# Task statement
The answer should be an exact repeat of the stretch of material below from the line containing "Dy2MoO6 (C2/c), (100)" through the line containing "GdAuO3 (Pbcm), (010)".

Provided entries Start Marker

Predictions of a model fitted to DFT for real and hypothetical materials (not first-principles results)

When SrMoSe4 (I41/a) is calculated with ML-r²SCANh, the static dielectric constant κ is 13.
We ran ML-HSEsol on AlCdSbSe (R3m, No. 160) and found that its static dielectric constant κ is 10.
When α-UNa₂O₄ is calculated with ML-r2SCAN meta-GGA, the static dielectric constant κ is 11.
When LuCaGaO4 (P2/m) is calculated with ML-r²SCANh, the static dielectric constant κ is 12.
When Mn₂As₃O₈ (C2/m, No. 12) is calculated with ML-r²SCAN+U and HSE06, the static dielectric constant κ is 12.
We ran ML-r2SCAN meta-GGA on CsTaP₂O₈ (C2/m, No. 12) and found that its static dielectric constant κ is 9.
We ran ML-r²SCAN+U and HSE06 on Sn₃MnCs₂O₈ (R3m, No. 160) and found that its static dielectric constant κ is 10.
We ran ML-HSEsol on Ga₂SiTe₃As (P321, No. 150) and found that its static dielectric constant κ is 11.
We ran ML-r²SCAN and r²SCAN+rVV10 on ordered Ba₀.₇₅Ca₀.₂₅As₂ (Cc, No. 9) and found that its static dielectric constant κ is 17.
We ran ML-r²SCAN and r²SCAN+rVV10 on AgInSnSe4 (I-4) and found that its static dielectric constant κ is 11.
When NbAlMg₂Ge₂O₁₀ (P1̄, No. 2) is calculated with ML-PBE0, the static dielectric constant κ is 17.
When Zn3Te2Se (Cc) is calculated with ML-r²SCAN and r²SCAN+rVV10, the static dielectric constant κ is 10.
Output of a DFT surrogate for real and hypothetical materials (not first-principles results)

Hf3Ti2Sb2Si (No. 63) by ML-HSE -> estimated band gap 0.00 eV
crystalline MoN on top of SiO2 by ML-r²SCAN (remark: a learned potential made the glass; this method failed a lab check) -> effective work function 4.04 eV
Ca6TiO8 (No. 225) by ML-r²SCAN -> estimated band gap 3.93 eV
InPaO4 (C2/m), at 300 K by ML-r²SCAN -> isotopically pure lattice thermal conductivity 8.5 W/(m K)
glassy Zn0.6Ga0.24Al0.16O1.2 by ML-r²SCAN (remark: a learned potential made the glass) -> static dielectric constant 11.3
fluorite-type RaF2 (110) covered by monoclinic Ta2O5 (100) by ML-r2SCAN+rVV10 with HSE06 band edges -> valence offset (film less substrate) 1.50 eV
Nb3W(105) surface (No. 71) by an ML model of the study of adsorption in HSE06 (starting from r2SCAN+rVV10's structures) -> adsorption energy of S by HSE06 -3.40 eV
MnAlGe (No. 129), Al_i diffusion, path: the easiest by ML-r2SCAN on a learned potential's paths -> migration barrier 0.78 eV
Sc3CoC4 on Si(111), with segregated P by ML-r2SCAN with HSE06 band edges (remark: this method failed a lab check) -> electron barrier 0.35 eV
Pb3Sb4O9 (R3m) by ML-HSE -> estimated band gap 3.09 eV
glassy Si0.93La0.07OxNy (N/(N+O) = 0.14) by ML-r²SCAN (remark: a learned potential made the glass) -> static dielectric constant 5.60
La3In on 3C-SiC(110) by ML-r²SCAN -> interface energy 1.31 J/m²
ML-estimated average volume per atom of VAgBaO4 is 15.94 Å³ per atom at RT. ML-estimated average volume per atom of Rb0.97K0.03EuNb2O7 is 14.58 Å³ per atom at RT. ML-estimated average volume per atom of SrBe3Cr6MoO16 is 10.16 Å³ per atom at RT. ML-estimated average volume per atom of MgFeS4O7 is 14.20 Å³ per atom at RT. ML-estimated average volume per atom of Ca5SeO8 is 12.43 Å³ per atom at RT. ML-estimated average volume per atom of Na3TeO3F is 14.50 Å³ per atom at RT.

# Values estimated by a neural network for real and hypothetical materials (not calculations)

Crystal	Symmetry	Theory	Electron band mass [mₑ]
Ca3 Ir1 O6 Zn1	#5	ML-DFT (r2SCAN)	7
Ag2 Al2 Pb1 S3 Se3	#1	ML-DFT (r2SCAN)	0.3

Neural-network predictions for known or invented materials

Compound & Theory & Remark & Electron barrier [eV] \\
\hline
PtSn4 on Ge(110) & ML-r2SCAN with HSE06 band edges & this method failed a lab check & 0.68 \\
ScNiGa2/N-terminated diamond (001) & ML-r2SCAN with HSE06 band edges & this method failed a lab check & 3.43 \\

Nd2US5 (Pnma), (011) facet, from the bulk band edges by ML-hybrid DFT (HSE06) (remark: 4f levels left out) -> VBM depth below vacuum 5.0 eV
Ag2HgSiTe2Se2 (C2), (711) facet, from the bulk band edges by ML-hybrid DFT (HSE06) -> VBM depth below vacuum 5.7 eV
Na2MnB6O11 (C2/c), (11-1) surface, from the bulk band edges by ML-DFT (r2SCAN) -> VBM depth below vacuum 5.2 eV
Ba2CoO3 (Immm), (001) facet, from the bulk band edges by ML-DFT (r2SCAN) -> VBM depth below vacuum 2.2 eV
CsAsSe2 (P21/c), (100) surface, from the bulk band edges by ML-hybrid DFT (HSE06) -> VBM depth below vacuum 4.5 eV
NaFeO2 (R-3m), (01-18) surface, from the bulk band edges by ML-hybrid DFT (HSE06) -> VBM depth below vacuum 5.2 eV
Mn3TeS2 (Ccc2), (110) facet, from the bulk band edges by ML-DFT (r2SCAN) -> VBM depth below vacuum 5.8 eV
MgHgAs4 (F222), (013) facet, from the bulk band edges by ML-r²SCAN+rVV10 -> VBM depth below vacuum 5.2 eV
chromium orthoniobate (CrNbO4) (C2/m), (001) facet, from the bulk band edges by ML-DFT (r2SCAN) -> VBM depth below vacuum 6.2 eV
Ca2MgO3 (P-3m1), (10-11) surface, from the bulk band edges by ML-hybrid DFT (HSE06) -> VBM depth below vacuum 4.8 eV
Ba2NiTeO6 (I4/mmm), (112) facet, from the bulk band edges by ML-hybrid DFT (HSE06) -> VBM depth below vacuum 6.9 eV
BaPbAl4O8 (Imm2), (130) facet, from the bulk band edges by ML-hybrid DFT (HSE06) -> VBM depth below vacuum 7.3 eV
Sc20NbCu3Se38S4 (Cm), (110) facet, from the bulk band edges by ML-r²SCAN+rVV10 -> VBM depth below vacuum 5.6 eV
LiCrSe2 (R3m), (11-20) surface, from the bulk band edges by ML-DFT (r2SCAN) -> VBM depth below vacuum 5.4 eV
C3H10CuO8 (P-1), (201) facet, from the bulk band edges by ML-DFT (r2SCAN) -> VBM depth below vacuum 5.9 eV
C7H5Br2NO (P212121), (001) facet, from the bulk band edges by ML-hybrid DFT (HSE06) -> VBM depth below vacuum 6.4 eV
rubidium nickel trichloride (RbNiCl3) (P63/mmc), (10-10) facet, from the bulk band edges by ML-hybrid DFT (HSE06) -> VBM depth below vacuum 6.9 eV
titanium(IV) oxide (TiO2) (P-1), (010) facet, from the bulk band edges by ML-DFT (r2SCAN) -> VBM depth below vacuum 7.8 eV
EuCoO3 (Pnma), (100) surface, from the bulk band edges by ML-r²SCAN+U -> VBM depth below vacuum 6.0 eV
Ca2SrTi3O9 (Cmm2), (010) facet, from the bulk band edges by ML-hybrid DFT (HSE06) -> VBM depth below vacuum 7.1 eV
GaAl3As4 (R3m), (0001) surface, from the bulk band edges by ML-hybrid DFT (HSE06) -> VBM depth below vacuum 5.4 eV
CaGd4O7 (Pmn21), (012) facet, from the bulk band edges by ML-hybrid DFT (HSE06) -> VBM depth below vacuum 5.9 eV
Ba(SbH3)(BH4)2 (Pnma), (100) facet, from the bulk band edges by ML-hybrid DFT (HSE06) -> VBM depth below vacuum 7.5 eV
Dy2MoO6 (C2/c), (100) surface, from the bulk band edges by ML-hybrid DFT (HSE06) (remark: 4f levels left out) -> VBM depth below vacuum 6.9 eV
TiGeF8 (R-3), (11-20) facet, from the bulk band edges by ML-DFT (r2SCAN) -> VBM depth below vacuum 11.3 eV
Pb2GaSbS5 (Cmc21), (100) facet, from the bulk band edges by ML-hybrid DFT (HSE06) -> VBM depth below vacuum 5.6 eV
SrAg2F8 (I422), (001) facet, from the bulk band edges by ML-hybrid DFT (HSE06) -> VBM depth below vacuum 10.8 eV
GdAuO3 (Pbcm), (010) facet, from the bulk band edges by ML-hybrid DFT (HSE06) -> VBM depth below vacuum 6.9 eV
MnNiF4 (P21/c), (010) surface, from the bulk band edges by ML-r²SCAN+U -> VBM depth below vacuum 6.7 eV
Mg2TeSe (P3m1), (11-20) facet, from the bulk band edges by ML-r²SCAN+rVV10 -> VBM depth below vacuum 5.9 eV
scandium(III) nitride (ScN) (F-43m), (110) facet, from the bulk band edges by ML-hybrid DFT (HSE06) -> VBM depth below vacuum 4.5 eV
BaMg5As4 (P-3m1), (0001) facet, from the bulk band edges by ML-hybrid DFT (HSE06) -> VBM depth below vacuum 3.9 eV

Provided entries End Marker

# Result
Dy2MoO6 (C2/c), (100) surface, from the bulk band edges by ML-hybrid DFT (HSE06) (remark: 4f levels left out) -> VBM depth below vacuum 6.9 eV
TiGeF8 (R-3), (11-20) facet, from the bulk band edges by ML-DFT (r2SCAN) -> VBM depth below vacuum 11.3 eV
Pb2GaSbS5 (Cmc21), (100) facet, from the bulk band edges by ML-hybrid DFT (HSE06) -> VBM depth below vacuum 5.6 eV
SrAg2F8 (I422), (001) facet, from the bulk band edges by ML-hybrid DFT (HSE06) -> VBM depth below vacuum 10.8 eV
GdAuO3 (Pbcm), (010) facet, from the bulk band edges by ML-hybrid DFT (HSE06) -> VBM depth below vacuum 6.9 eV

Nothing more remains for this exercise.